ACTION ITEM →
If a line comes after the one containing "SbCoO<sub>3</sub> | 2.37 61 118 438 4.73", leave it out; copy every line before it, and that line too, exactly as written, starting from the first line of the entries.

RECORDS FOR THIS TASK →
Estimates, from a fitted model

For each compound: ML-estimated band gap [eV]; ML-estimated shear modulus [gigapascals]; ML-estimated bulk modulus K [GPa]; ML-estimated Debye characteristic temperature [kelvin]; ML-estimated coefficient of thermal conductivity [W m⁻¹ K⁻¹]
Ge0.95C0.05 | 0.59 52 80 366 10.5
SbCoO<sub>3</sub> | 2.37 61 118 438 4.73
Te<sub>5</sub>Zn<sub>0.5</sub>Cd<sub>0.5</sub>Se | 0.81 14.3 27.6 166 0.54
Al<sub>1.4</sub>In<sub>0.6</sub>BP<sub>3</sub>O<sub>12</sub> | 6.23 39.7 54 518 3.07
Zn<sub>0.99</sub>In<sub>0.01</sub>Se | 2.68 28.1 63 275 11.6
cesium hexabromobismuthate(III) (Cs<sub>3</sub>BiBr<sub>6</sub>) | 2.94 5.7 11.4 109 0.291
AgCsTe<sub>4</sub> | 0.78 9.1 17.3 127 0.458
CdBaGeSe<sub>4</sub> | 2.55 15.7 30.3 186 0.80
B<sub>2</sub>ZnS<sub>4</sub> | 3.56 50 90 473 7.3
Sn<sub>3</sub>MnLi<sub>2</sub>Se<sub>8</sub> | 1.14 16.7 34.6 200 0.89
BaSe0.03S0.97 | 3.72 26.3 47.1 242 3.98
ZrK<sub>2</sub>TeO<sub>6</sub> | 3.66 99 149 595 6.4
Sm<sub>4</sub>Te<sub>3</sub>O<sub>4</sub> | 1.46 32.5 79 247 3.87
CsPb2Cl3.44Br1.56 | 4.10 8.5 16.2 129 0.329
Li<sub>2.3</sub>Cs<sub>0.7</sub>TeHO<sub>4</sub> | 4.25 15.3 27.5 266 0.99
Li<sub>5</sub>Ca<sub>9</sub>B<sub>7</sub>S<sub>15.75</sub>O<sub>5.25</sub>F<sub>2</sub> | 4.06 23.4 45.1 357 1.78
InHg<sub>2</sub>AgSe<sub>4</sub> | 0.43 14.5 47.7 156 0.87
Co<sub>0.98</sub>O<sub>6</sub>Sb<sub>2</sub>Zn<sub>0.02</sub> | 1.91 89 185 529 14.6
Cs2SnI4.8Cl1.2 | 1.55 5.01 10.2 102 0.403
TlKO<sub>2</sub> | 2.48 36.1 84 290 3.19
Cu<sub>2</sub>TiRb<sub>2</sub>Se<sub>4</sub> | 1.80 17.2 30.2 207 0.98
GeSbInS<sub>4</sub> | 2.12 16.0 25.6 218 0.92
CuBa<sub>2</sub>S<sub>3</sub> | 1.68 24.9 50 250 1.05
Ag<sub>0.03</sub>Ba<sub>0.97</sub>SiO<sub>3</sub> | 4.19 34.7 70 373 2.17
Ca<sub>0.21</sub>Sr<sub>0.79</sub>MnO<sub>3</sub> (space group Pnma) | 1.70 93 158 545 2.32
La<sub>1.2</sub>Bi<sub>0.8</sub>S<sub>3</sub> (space group C2/m) | 1.19 30.0 59 248 0.80
K7.76Na0.24GeSb4 | 0.83 7.7 16.9 170 0.65
Cd3Er2H3B5O15 | 4.46 41.4 104 406 2.04
trisodium phosphate (Na<sub>3</sub>PO<sub>4</sub>) (space group Pmn2<sub>1</sub>) | 6.15 27.9 53 475 2.64
MoTb<sub>2</sub>La<sub>2</sub>O<sub>9</sub> | 2.72 59 122 397 1.23
Bi<sub>8</sub>Cu<sub>3</sub>Rb<sub>2</sub>Se<sub>16</sub> | 0.53 15.6 35.3 159 0.495
Sn0.11TePb0.89 | 0.20 23.7 41.3 174 1.59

Estimates, from a fitted model

Columns: ML-estimated heat of formation [eV/atom]; ML-estimated Debye temperature [K]
TlAsO4, -1.19, 273
VNO (I-42d), -1.53, 504
Sr2CuGa, -0.28, 190
Cr3Rh, -0.04, 461
Co2RuSi, -0.34, 441
Fe3SbSe3, -0.34, 230
TaAg7Se6, -0.32, 148
Gd10FeP10, -1.60, 317
NbI4, -0.53, 119
Sr2GeO4, -2.86, 401
HgZrO3, -2.42, 329
FeHS2, -0.41, 281
Cu8GeTe6, -0.14, 211
Ba3SrY2Sb2O12 (R3, no. 146), -3.03, 459
Mo2AsSe2, -0.54, 258
NaReTe4, -0.25, 139
Cl3N, 0.09, 160
Co2GaSb3, -0.23, 313
CrMn2, -0.08, 462
BaSnTeO6, -2.04, 354
Co2O3, -1.27, 619
NdIn2Co, -0.42, 227
Tb4GdTa3Be4O19, -3.45, 462
CsC3, 0.11, 169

compound & functional & remark & result \\
\hline
ZnSe/GaAs0.0625Sb0.9375 on AlAs0.375Sb0.625(001) & ML-HSE06 with spin–orbit coupling & this method failed a lab check & conduction band offset ΔE_c (positive if lower in ZnSe) 0.30 eV \\
In₀.₆₈₇₅Ga₀.₃₁₂₅As₀.₅₆₂₅P₀.₄₃₇₅/Zn₀.₆₂₅Mg₀.₃₇₅Se₀.₁₈₇₅Te₀.₈₁₂₅ interface, strained to InP (001) & ML-HSE06 with spin–orbit coupling & this method failed a lab check & conduction band offset ΔE_c (positive if lower in In₀.₆₈₇₅Ga₀.₃₁₂₅As₀.₅₆₂₅P₀.₄₃₇₅) 1.13 eV \\
In₀.₁₂₅Al₀.₁₂₅Ga₀.₇₅Sb/ZnTe₀.₅₆₂₅Se₀.₄₃₇₅ interface, strained to In₀.₅Ga₀.₅Sb (001) & ML-HSE06 with spin–orbit coupling & this method failed a lab check & conduction band offset ΔE_c (positive if lower in In₀.₁₂₅Al₀.₁₂₅Ga₀.₇₅Sb) 0.16 eV \\
Al₀.₆₂₅Ga₀.₃₇₅As₀.₁₈₇₅P₀.₈₁₂₅/In₀.₆₂₅Ga₀.₃₇₅As₀.₁₂₅P₀.₈₇₅ interface, strained to GaAs (001) & ML-HSE06 with spin–orbit coupling & this method failed a lab check & conduction band offset ΔE_c (positive if lower in Al₀.₆₂₅Ga₀.₃₇₅As₀.₁₈₇₅P₀.₈₁₂₅) 0.02 eV \\
Ga₀.₃₁₂₅In₀.₆₈₇₅As/In₀.₇₅Ga₀.₂₅As₀.₀₆₂₅P₀.₉₃₇₅ interface, strained to GaAs (001) & ML-HSE06 with spin–orbit coupling & this method failed a lab check & conduction band offset ΔE_c (positive if lower in In₀.₆₈₇₅Ga₀.₃₁₂₅As) 0.44 eV \\
In0.4375Ga0.5625As/In0.5Ga0.5P0.25Sb0.75 on GaAs(001) & ML-HSE06 with spin–orbit coupling & this method failed a lab check & conduction band offset ΔE_c (positive if lower in In₀.₄₃₇₅Ga₀.₅₆₂₅As) 0.27 eV \\
Ga₀.₈₁₂₅Al₀.₁₈₇₅N/Zn₀.₆₈₇₅Mg₀.₃₁₂₅O interface, strained to ZnO (0001) & ML-HSE06 with spin–orbit coupling & this method failed a lab check & conduction band offset ΔE_c (positive if lower in Al₀.₁₈₇₅Ga₀.₈₁₂₅N) -0.11 eV \\
AlSb/GaN on InAs(001) & ML-HSE06 with spin–orbit coupling & this method failed a lab check & conduction band offset ΔE_c (positive if lower in AlSb) -1.05 eV \\
Ge₀.₈₇₅Si₀.₁₂₅/Ge interface, strained to Si₀.₇₅Ge₀.₂₅ (001) & ML-HSE06 with spin–orbit coupling & this method failed a lab check & conduction band offset ΔE_c (positive if lower in Si₀.₁₂₅Ge₀.₈₇₅) 0.05 eV \\
In₀.₁₂₅Al₀.₅Ga₀.₃₇₅As/Ga₀.₅Al₀.₅As interface, strained to GaAs (001) & ML-HSE06 with spin–orbit coupling & this method failed a lab check & conduction band offset ΔE_c (positive if lower in In₀.₁₂₅Al₀.₅Ga₀.₃₇₅As) 0.06 eV \\
Hg₀.₂₅Cd₀.₆₈₇₅Mg₀.₀₆₂₅Se₀.₄₃₇₅Te₀.₅₆₂₅/Al₀.₂₅In₀.₇₅As interface, strained to In₀.₁₂₅Ga₀.₈₇₅Sb (001) & ML-HSE06 with spin–orbit coupling & this method failed a lab check & conduction band offset ΔE_c (positive if lower in Hg₀.₂₅Cd₀.₆₈₇₅Mg₀.₀₆₂₅Se₀.₄₃₇₅Te₀.₅₆₂₅) -0.08 eV \\
AlP₀.₈₁₂₅As₀.₁₈₇₅/Ga₀.₃₇₅Al₀.₆₂₅P interface, strained to GaP (001) & ML-HSE06 with spin–orbit coupling & this method failed a lab check & conduction band offset ΔE_c (positive if lower in AlAs₀.₁₈₇₅P₀.₈₁₂₅) 0.23 eV \\
AlP0.625Sb0.375/In0.0625Al0.5625Ga0.375As0.875P0.125 on InP(001) & ML-HSE06 with spin–orbit coupling & this method failed a lab check & conduction band offset ΔE_c (positive if lower in AlP₀.₆₂₅Sb₀.₃₇₅) 0.21 eV \\
Ga₀.₃₇₅In₀.₆₂₅Sb/Al₀.₁₈₇₅In₀.₈₁₂₅As interface, strained to AlP₀.₂₅Sb₀.₇₅ (001) & ML-HSE06 with spin–orbit coupling & this method failed a lab check & conduction band offset ΔE_c (positive if lower in In₀.₆₂₅Ga₀.₃₇₅Sb) -0.51 eV \\
GaP/Al₀.₆₈₇₅Ga₀.₃₁₂₅As₀.₃₇₅P₀.₆₂₅ interface, strained to Al₀.₄₃₇₅Ga₀.₅₆₂₅P (001) & ML-HSE06 with spin–orbit coupling & this method failed a lab check & conduction band offset ΔE_c (positive if lower in GaP) -0.37 eV \\
Ge/In₀.₃₁₂₅Al₀.₆₈₇₅As₀.₁₂₅P₀.₈₇₅ interface, strained to Ge (110) & ML-HSE06 with spin–orbit coupling & this method failed a lab check & conduction band offset ΔE_c (positive if lower in Ge) 0.04 eV \\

YOUR SOLUTION →
Estimates, from a fitted model

For each compound: ML-estimated band gap [eV]; ML-estimated shear modulus [gigapascals]; ML-estimated bulk modulus K [GPa]; ML-estimated Debye characteristic temperature [kelvin]; ML-estimated coefficient of thermal conductivity [W m⁻¹ K⁻¹]
Ge0.95C0.05 | 0.59 52 80 366 10.5
SbCoO<sub>3</sub> | 2.37 61 118 438 4.73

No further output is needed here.